Action item: Give back exactly the lines of the material below, starting with the line with "According to r2SCAN meta-GGA, a substitutional molybdenum" and going on through the line with "According to MS1, Ba".
═══ Working data
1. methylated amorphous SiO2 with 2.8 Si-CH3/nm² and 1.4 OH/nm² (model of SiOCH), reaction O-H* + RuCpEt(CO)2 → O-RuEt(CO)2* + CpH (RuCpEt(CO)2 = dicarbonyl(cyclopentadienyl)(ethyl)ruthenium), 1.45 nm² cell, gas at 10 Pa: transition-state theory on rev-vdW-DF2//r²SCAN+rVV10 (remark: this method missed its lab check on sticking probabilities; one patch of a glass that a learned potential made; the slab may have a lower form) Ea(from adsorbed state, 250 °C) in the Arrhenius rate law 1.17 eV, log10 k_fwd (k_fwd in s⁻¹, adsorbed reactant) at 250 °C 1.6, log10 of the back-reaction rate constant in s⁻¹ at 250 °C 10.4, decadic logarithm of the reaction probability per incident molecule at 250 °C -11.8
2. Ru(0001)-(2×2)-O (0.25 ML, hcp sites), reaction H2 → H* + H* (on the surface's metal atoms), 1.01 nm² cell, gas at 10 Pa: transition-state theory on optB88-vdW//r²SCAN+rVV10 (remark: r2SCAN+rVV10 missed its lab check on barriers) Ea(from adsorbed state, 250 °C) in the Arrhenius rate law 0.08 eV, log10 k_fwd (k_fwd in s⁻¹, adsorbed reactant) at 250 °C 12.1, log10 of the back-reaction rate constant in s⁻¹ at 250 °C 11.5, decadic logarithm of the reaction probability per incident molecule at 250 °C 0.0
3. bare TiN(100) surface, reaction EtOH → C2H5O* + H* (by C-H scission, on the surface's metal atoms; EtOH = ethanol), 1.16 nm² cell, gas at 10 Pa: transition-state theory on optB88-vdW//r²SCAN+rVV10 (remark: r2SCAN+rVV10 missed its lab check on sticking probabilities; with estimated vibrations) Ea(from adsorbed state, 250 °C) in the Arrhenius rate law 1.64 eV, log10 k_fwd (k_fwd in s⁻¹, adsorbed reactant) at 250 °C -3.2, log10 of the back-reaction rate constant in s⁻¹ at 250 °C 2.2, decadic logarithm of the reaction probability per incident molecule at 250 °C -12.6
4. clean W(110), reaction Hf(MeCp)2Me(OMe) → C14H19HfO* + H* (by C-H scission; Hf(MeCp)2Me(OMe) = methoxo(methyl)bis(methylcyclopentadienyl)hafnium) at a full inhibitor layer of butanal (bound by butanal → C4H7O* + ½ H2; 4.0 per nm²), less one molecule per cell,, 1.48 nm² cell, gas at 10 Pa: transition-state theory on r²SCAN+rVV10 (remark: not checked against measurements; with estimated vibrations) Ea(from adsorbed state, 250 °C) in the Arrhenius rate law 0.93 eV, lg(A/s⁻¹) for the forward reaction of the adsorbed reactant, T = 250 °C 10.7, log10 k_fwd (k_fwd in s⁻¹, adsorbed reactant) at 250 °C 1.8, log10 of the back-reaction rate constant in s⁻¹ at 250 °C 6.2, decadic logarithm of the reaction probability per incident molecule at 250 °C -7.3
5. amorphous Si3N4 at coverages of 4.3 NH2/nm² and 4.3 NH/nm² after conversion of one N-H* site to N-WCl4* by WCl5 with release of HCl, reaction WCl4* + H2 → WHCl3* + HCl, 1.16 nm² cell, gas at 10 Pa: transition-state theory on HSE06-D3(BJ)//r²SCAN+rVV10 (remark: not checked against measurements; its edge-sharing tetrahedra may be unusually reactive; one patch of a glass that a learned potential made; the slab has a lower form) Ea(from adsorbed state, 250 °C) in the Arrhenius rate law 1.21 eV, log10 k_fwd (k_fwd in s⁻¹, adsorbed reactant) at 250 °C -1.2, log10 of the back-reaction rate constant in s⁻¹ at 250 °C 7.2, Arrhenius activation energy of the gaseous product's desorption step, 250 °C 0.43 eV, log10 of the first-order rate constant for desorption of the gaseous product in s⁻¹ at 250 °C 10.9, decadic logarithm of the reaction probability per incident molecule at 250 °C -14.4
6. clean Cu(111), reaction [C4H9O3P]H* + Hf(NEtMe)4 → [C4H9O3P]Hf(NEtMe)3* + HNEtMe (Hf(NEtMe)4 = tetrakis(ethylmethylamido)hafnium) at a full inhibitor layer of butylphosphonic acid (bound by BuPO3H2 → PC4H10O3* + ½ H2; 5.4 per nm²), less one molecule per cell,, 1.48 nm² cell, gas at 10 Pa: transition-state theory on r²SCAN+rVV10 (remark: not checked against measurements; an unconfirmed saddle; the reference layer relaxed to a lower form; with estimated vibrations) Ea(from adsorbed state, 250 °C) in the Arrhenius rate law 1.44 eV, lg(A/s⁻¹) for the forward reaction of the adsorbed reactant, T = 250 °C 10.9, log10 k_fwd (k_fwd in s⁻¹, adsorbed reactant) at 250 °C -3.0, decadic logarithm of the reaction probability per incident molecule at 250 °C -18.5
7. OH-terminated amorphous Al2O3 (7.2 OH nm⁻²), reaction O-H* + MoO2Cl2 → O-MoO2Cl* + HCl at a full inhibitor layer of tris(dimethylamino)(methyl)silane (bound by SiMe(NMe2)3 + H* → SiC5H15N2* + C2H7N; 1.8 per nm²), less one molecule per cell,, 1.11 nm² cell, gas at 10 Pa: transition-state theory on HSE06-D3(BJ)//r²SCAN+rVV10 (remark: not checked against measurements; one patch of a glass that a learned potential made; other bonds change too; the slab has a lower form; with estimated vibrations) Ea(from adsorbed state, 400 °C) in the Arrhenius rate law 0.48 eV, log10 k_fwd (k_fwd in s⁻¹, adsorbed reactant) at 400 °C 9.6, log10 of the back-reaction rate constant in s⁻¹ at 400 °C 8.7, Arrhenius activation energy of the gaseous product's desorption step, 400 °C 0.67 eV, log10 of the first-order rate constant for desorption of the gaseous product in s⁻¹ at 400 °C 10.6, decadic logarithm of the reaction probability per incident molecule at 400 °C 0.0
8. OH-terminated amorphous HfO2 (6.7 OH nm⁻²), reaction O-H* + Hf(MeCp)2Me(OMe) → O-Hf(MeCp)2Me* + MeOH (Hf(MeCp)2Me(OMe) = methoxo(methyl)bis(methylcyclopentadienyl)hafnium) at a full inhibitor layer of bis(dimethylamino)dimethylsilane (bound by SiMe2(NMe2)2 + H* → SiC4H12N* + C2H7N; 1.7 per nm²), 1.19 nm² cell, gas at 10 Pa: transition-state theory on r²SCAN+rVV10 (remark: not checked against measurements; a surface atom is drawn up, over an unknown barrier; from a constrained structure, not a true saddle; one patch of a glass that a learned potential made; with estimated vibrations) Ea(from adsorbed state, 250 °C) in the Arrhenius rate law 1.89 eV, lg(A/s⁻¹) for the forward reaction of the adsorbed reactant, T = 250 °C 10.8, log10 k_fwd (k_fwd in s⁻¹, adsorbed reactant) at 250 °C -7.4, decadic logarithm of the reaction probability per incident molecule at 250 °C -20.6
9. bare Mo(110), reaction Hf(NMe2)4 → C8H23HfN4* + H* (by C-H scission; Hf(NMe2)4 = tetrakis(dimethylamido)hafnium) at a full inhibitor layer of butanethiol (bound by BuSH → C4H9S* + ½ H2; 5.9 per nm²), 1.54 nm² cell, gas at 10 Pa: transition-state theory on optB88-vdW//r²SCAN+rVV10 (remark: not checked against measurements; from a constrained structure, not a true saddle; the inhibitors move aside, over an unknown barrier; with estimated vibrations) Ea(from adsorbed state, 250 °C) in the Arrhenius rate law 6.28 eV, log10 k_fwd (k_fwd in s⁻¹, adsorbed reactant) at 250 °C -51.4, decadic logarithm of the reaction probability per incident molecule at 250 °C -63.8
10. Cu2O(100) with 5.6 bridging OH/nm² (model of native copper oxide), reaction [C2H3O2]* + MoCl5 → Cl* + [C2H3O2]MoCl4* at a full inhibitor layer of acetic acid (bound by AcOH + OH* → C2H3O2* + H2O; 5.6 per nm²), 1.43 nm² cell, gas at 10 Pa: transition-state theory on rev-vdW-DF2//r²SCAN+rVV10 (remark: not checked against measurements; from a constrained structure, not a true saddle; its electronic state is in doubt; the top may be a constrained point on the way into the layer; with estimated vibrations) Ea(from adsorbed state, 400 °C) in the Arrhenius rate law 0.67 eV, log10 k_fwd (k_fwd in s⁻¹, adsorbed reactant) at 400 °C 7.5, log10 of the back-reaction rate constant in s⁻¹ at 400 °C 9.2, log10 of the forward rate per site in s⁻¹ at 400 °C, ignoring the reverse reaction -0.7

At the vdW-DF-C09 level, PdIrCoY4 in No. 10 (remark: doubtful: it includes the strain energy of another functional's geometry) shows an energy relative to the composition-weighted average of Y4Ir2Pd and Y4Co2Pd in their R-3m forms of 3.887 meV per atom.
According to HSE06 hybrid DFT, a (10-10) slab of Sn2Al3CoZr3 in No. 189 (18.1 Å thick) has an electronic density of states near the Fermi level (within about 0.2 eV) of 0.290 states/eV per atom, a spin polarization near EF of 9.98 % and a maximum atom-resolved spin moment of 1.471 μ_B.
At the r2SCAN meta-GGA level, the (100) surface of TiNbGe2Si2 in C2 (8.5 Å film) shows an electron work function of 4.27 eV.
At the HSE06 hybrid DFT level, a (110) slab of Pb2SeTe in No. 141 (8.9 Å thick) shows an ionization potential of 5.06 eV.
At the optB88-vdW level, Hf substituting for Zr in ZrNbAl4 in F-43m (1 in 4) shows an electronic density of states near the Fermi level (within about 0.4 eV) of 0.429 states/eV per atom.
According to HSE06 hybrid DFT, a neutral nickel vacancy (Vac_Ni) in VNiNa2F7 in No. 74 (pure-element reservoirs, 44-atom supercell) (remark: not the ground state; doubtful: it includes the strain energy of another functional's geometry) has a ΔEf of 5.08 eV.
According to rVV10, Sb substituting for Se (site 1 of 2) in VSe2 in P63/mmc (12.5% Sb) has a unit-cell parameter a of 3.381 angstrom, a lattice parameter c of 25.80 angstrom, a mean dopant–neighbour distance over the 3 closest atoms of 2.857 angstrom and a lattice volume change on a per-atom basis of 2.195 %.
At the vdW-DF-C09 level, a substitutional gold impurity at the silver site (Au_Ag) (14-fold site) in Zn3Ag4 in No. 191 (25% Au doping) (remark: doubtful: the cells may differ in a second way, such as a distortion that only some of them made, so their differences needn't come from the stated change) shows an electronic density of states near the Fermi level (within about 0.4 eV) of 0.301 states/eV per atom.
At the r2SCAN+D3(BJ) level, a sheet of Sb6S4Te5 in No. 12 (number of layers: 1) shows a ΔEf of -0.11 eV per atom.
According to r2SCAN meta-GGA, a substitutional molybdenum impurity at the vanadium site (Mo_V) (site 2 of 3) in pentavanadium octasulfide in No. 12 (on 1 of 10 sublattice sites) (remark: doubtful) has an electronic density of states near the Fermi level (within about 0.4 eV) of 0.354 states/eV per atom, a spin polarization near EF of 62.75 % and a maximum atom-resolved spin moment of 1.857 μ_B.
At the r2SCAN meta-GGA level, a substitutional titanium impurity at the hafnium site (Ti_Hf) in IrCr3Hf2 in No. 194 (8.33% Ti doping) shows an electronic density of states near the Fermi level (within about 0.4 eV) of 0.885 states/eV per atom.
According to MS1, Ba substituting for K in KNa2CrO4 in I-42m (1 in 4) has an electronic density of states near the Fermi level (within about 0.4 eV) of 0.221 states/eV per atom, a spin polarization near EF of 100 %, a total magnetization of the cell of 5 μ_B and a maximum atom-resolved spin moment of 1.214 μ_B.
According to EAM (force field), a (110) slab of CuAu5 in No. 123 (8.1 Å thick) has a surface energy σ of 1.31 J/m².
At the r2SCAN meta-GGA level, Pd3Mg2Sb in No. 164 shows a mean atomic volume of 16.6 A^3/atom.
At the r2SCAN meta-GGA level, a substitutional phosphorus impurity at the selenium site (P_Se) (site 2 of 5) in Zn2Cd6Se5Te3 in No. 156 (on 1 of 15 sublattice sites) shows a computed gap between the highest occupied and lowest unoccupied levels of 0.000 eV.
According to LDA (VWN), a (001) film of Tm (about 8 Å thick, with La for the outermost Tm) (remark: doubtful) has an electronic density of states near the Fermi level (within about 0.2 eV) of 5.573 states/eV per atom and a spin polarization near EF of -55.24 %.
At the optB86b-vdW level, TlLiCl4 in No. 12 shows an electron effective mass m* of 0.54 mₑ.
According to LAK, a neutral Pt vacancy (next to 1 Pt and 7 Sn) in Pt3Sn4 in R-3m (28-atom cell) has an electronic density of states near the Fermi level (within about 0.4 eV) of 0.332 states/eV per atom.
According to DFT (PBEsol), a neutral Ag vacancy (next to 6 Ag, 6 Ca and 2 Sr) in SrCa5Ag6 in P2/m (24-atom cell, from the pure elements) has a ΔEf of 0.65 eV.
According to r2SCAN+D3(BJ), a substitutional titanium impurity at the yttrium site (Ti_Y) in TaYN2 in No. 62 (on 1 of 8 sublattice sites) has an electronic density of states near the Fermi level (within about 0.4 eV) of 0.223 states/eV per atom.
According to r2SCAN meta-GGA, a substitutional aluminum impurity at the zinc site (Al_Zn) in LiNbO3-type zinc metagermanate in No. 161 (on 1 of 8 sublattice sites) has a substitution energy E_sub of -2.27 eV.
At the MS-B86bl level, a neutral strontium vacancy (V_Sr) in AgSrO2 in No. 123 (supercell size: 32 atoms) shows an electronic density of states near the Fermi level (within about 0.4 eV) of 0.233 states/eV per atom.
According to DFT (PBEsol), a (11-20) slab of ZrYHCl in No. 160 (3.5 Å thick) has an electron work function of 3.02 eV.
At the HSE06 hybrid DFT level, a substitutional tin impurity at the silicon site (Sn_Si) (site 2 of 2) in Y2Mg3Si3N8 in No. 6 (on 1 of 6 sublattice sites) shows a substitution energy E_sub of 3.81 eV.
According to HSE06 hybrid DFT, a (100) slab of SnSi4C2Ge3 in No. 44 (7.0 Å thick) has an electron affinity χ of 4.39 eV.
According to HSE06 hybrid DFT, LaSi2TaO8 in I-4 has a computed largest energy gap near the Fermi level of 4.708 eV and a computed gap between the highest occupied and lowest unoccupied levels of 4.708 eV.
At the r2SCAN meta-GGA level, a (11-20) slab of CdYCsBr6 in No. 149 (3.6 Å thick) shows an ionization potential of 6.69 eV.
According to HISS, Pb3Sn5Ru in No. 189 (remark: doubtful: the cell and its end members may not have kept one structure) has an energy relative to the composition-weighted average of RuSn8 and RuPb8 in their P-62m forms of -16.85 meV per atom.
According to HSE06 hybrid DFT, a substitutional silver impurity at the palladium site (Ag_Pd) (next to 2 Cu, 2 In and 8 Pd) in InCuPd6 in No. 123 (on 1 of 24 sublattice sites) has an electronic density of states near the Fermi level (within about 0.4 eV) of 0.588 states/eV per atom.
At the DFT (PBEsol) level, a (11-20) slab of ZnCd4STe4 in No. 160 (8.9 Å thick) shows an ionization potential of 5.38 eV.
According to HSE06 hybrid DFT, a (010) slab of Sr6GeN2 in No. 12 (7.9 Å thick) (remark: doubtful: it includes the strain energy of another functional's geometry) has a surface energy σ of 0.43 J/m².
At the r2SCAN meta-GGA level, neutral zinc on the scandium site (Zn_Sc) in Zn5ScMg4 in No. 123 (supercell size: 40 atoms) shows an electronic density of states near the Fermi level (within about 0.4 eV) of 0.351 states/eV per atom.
══════
Response area:
According to r2SCAN meta-GGA, a substitutional molybdenum impurity at the vanadium site (Mo_V) (site 2 of 3) in pentavanadium octasulfide in No. 12 (on 1 of 10 sublattice sites) (remark: doubtful) has an electronic density of states near the Fermi level (within about 0.4 eV) of 0.354 states/eV per atom, a spin polarization near EF of 62.75 % and a maximum atom-resolved spin moment of 1.857 μ_B.
At the r2SCAN meta-GGA level, a substitutional titanium impurity at the hafnium site (Ti_Hf) in IrCr3Hf2 in No. 194 (8.33% Ti doping) shows an electronic density of states near the Fermi level (within about 0.4 eV) of 0.885 states/eV per atom.
According to MS1, Ba substituting for K in KNa2CrO4 in I-42m (1 in 4) has an electronic density of states near the Fermi level (within about 0.4 eV) of 0.221 states/eV per atom, a spin polarization near EF of 100 %, a total magnetization of the cell of 5 μ_B and a maximum atom-resolved spin moment of 1.214 μ_B.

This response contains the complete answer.